Task: Give again the entries below exactly, beginning at the first line and ending at the line with "Hf5Ga3 contact to".
Top of Records supplied
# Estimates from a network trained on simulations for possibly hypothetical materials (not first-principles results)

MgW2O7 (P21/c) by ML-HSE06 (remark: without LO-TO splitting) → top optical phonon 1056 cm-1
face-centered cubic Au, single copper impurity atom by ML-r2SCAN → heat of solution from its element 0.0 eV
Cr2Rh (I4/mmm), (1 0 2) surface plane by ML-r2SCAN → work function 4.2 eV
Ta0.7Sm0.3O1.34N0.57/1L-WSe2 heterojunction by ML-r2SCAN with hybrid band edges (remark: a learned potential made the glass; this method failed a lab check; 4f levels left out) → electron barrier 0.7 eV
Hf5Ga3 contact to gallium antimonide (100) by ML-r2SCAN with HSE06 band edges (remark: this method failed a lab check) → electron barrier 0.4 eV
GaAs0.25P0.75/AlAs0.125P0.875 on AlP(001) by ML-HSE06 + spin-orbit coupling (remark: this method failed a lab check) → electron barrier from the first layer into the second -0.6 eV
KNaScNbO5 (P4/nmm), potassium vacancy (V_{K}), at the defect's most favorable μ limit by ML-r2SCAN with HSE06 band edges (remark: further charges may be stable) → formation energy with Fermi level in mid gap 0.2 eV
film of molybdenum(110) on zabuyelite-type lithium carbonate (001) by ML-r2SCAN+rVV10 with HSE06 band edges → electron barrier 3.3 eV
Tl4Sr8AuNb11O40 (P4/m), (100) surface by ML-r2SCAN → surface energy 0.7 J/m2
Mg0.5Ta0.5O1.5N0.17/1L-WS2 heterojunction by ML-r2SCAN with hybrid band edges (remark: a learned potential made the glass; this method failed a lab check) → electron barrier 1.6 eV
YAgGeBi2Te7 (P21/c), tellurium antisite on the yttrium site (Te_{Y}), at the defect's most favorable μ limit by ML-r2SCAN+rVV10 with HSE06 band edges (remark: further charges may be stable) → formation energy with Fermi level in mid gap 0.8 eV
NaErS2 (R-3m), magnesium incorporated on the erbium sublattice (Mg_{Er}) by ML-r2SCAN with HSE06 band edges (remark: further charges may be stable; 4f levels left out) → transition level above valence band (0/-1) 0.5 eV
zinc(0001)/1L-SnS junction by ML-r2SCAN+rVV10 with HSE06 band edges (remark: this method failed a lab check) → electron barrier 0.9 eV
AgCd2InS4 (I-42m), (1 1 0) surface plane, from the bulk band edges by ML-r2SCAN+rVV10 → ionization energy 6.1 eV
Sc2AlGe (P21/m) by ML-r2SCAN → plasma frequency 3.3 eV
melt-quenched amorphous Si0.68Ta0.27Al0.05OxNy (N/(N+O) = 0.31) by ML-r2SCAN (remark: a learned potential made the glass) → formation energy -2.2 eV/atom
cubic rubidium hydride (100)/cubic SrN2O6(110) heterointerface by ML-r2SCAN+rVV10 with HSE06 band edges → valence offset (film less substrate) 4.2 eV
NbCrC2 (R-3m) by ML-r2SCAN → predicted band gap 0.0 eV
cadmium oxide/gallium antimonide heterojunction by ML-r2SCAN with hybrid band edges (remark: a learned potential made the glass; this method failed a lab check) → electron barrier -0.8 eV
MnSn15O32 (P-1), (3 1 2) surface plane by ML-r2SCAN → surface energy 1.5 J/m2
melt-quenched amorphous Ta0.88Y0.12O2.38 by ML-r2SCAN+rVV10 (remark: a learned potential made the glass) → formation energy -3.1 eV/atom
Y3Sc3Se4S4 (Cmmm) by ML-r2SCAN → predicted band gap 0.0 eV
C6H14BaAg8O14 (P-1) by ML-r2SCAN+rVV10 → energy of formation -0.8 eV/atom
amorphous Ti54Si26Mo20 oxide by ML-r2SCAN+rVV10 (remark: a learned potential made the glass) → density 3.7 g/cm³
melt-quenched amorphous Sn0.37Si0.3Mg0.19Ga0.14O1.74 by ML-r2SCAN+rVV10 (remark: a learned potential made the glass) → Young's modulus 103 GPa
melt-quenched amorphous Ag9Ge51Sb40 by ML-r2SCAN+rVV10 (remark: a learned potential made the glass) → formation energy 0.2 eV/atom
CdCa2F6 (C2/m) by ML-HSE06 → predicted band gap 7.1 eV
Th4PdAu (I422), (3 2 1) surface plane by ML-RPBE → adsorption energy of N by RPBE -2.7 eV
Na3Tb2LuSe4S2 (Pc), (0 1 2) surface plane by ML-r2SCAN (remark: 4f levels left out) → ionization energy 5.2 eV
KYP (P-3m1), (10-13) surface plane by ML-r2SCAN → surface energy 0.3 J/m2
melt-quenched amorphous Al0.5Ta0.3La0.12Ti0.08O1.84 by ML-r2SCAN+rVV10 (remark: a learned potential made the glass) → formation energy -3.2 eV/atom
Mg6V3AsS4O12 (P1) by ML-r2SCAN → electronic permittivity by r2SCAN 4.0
Bottom of Records supplied
Answer to this task:
# Estimates from a network trained on simulations for possibly hypothetical materials (not first-principles results)

MgW2O7 (P21/c) by ML-HSE06 (remark: without LO-TO splitting) → top optical phonon 1056 cm-1
face-centered cubic Au, single copper impurity atom by ML-r2SCAN → heat of solution from its element 0.0 eV
Cr2Rh (I4/mmm), (1 0 2) surface plane by ML-r2SCAN → work function 4.2 eV
Ta0.7Sm0.3O1.34N0.57/1L-WSe2 heterojunction by ML-r2SCAN with hybrid band edges (remark: a learned potential made the glass; this method failed a lab check; 4f levels left out) → electron barrier 0.7 eV
Hf5Ga3 contact to gallium antimonide (100) by ML-r2SCAN with HSE06 band edges (remark: this method failed a lab check) → electron barrier 0.4 eV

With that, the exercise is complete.